## Your goal
After locating the line that contains "- the first" in the records below, write out exactly that line and each line after it through the one that contains "bond of Si(OSiH3)F2-OSiH3", and nothing else.

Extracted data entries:
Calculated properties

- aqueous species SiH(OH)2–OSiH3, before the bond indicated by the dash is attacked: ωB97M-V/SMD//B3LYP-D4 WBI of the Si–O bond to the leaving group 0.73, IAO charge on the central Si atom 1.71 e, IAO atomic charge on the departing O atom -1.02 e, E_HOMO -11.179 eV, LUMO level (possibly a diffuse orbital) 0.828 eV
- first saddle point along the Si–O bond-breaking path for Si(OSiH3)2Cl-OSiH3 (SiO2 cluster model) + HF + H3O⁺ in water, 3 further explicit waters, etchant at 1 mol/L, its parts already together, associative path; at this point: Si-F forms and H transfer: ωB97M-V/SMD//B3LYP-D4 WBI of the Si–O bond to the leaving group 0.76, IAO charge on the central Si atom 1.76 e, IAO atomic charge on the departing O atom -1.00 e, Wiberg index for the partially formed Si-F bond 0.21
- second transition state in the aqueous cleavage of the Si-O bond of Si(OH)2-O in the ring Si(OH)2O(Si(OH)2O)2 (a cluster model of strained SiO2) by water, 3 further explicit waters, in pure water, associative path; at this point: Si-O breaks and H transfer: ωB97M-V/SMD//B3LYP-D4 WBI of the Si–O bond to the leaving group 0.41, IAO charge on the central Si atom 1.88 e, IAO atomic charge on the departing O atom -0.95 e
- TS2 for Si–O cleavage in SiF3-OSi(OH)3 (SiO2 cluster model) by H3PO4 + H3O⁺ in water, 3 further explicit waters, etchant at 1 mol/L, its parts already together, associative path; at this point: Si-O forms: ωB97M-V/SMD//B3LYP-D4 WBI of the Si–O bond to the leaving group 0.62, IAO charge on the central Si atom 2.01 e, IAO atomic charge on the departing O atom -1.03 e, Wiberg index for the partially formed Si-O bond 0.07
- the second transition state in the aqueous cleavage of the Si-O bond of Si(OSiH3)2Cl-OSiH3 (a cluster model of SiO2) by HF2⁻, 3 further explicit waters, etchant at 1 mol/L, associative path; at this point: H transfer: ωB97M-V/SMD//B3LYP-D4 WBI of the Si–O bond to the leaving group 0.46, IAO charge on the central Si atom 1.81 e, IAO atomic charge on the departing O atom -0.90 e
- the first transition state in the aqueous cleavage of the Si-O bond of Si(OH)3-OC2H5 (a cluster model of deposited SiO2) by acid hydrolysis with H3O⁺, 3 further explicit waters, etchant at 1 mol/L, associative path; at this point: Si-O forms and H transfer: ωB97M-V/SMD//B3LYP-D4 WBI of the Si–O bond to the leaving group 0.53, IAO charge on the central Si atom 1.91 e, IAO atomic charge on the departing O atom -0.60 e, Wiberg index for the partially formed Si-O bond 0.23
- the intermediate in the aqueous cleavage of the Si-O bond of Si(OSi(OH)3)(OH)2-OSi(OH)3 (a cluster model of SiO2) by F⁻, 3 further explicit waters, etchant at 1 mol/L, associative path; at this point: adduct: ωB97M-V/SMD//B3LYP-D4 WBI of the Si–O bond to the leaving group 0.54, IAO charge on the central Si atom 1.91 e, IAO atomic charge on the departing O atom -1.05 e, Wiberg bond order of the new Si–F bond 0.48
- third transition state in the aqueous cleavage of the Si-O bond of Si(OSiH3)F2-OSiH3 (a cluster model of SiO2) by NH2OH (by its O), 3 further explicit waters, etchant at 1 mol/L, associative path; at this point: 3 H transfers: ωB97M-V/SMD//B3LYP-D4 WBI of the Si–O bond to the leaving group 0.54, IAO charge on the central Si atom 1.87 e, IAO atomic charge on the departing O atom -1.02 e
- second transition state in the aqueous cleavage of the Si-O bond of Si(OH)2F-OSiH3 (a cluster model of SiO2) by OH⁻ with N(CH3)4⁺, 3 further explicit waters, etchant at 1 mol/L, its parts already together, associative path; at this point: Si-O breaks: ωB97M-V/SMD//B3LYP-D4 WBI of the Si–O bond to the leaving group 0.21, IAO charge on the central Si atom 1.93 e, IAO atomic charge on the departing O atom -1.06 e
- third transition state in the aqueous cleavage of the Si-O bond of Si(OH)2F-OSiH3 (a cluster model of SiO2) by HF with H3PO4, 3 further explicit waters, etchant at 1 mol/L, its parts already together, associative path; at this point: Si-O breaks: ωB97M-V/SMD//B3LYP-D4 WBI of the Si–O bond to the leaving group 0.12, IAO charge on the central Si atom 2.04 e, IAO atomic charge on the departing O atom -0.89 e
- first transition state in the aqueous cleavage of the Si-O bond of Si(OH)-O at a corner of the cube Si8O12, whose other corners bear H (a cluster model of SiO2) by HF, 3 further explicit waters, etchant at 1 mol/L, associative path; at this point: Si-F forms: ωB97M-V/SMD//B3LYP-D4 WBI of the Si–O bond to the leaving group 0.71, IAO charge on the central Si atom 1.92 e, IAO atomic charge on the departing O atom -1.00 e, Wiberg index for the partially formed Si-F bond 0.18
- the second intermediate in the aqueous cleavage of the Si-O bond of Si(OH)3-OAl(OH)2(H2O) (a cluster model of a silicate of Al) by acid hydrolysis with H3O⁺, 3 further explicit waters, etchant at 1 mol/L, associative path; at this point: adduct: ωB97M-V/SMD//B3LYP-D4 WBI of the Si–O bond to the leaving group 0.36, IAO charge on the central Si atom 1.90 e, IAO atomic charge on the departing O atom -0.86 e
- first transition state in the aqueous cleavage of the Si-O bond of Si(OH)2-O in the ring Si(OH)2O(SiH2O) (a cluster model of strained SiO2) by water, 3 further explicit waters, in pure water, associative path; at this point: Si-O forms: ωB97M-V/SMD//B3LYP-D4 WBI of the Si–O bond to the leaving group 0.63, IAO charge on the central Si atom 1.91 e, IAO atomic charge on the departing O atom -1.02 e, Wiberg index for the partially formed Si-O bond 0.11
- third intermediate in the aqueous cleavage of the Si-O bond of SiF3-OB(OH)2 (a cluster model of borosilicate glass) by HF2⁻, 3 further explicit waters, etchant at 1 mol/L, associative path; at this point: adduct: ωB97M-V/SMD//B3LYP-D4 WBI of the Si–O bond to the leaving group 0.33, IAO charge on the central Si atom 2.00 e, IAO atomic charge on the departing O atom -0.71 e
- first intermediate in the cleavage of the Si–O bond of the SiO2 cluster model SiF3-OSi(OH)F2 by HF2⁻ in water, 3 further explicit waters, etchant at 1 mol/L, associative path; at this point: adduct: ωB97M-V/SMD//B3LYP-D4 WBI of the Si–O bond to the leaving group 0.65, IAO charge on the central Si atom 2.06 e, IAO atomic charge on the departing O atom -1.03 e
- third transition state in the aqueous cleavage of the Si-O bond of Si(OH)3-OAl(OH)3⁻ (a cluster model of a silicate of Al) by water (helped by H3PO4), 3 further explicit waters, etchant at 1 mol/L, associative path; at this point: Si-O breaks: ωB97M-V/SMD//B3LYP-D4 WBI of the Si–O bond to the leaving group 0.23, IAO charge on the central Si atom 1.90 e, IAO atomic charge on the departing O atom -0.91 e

## Solution to the exercise
- the first transition state in the aqueous cleavage of the Si-O bond of Si(OH)3-OC2H5 (a cluster model of deposited SiO2) by acid hydrolysis with H3O⁺, 3 further explicit waters, etchant at 1 mol/L, associative path; at this point: Si-O forms and H transfer: ωB97M-V/SMD//B3LYP-D4 WBI of the Si–O bond to the leaving group 0.53, IAO charge on the central Si atom 1.91 e, IAO atomic charge on the departing O atom -0.60 e, Wiberg index for the partially formed Si-O bond 0.23
- the intermediate in the aqueous cleavage of the Si-O bond of Si(OSi(OH)3)(OH)2-OSi(OH)3 (a cluster model of SiO2) by F⁻, 3 further explicit waters, etchant at 1 mol/L, associative path; at this point: adduct: ωB97M-V/SMD//B3LYP-D4 WBI of the Si–O bond to the leaving group 0.54, IAO charge on the central Si atom 1.91 e, IAO atomic charge on the departing O atom -1.05 e, Wiberg bond order of the new Si–F bond 0.48
- third transition state in the aqueous cleavage of the Si-O bond of Si(OSiH3)F2-OSiH3 (a cluster model of SiO2) by NH2OH (by its O), 3 further explicit waters, etchant at 1 mol/L, associative path; at this point: 3 H transfers: ωB97M-V/SMD//B3LYP-D4 WBI of the Si–O bond to the leaving group 0.54, IAO charge on the central Si atom 1.87 e, IAO atomic charge on the departing O atom -1.02 e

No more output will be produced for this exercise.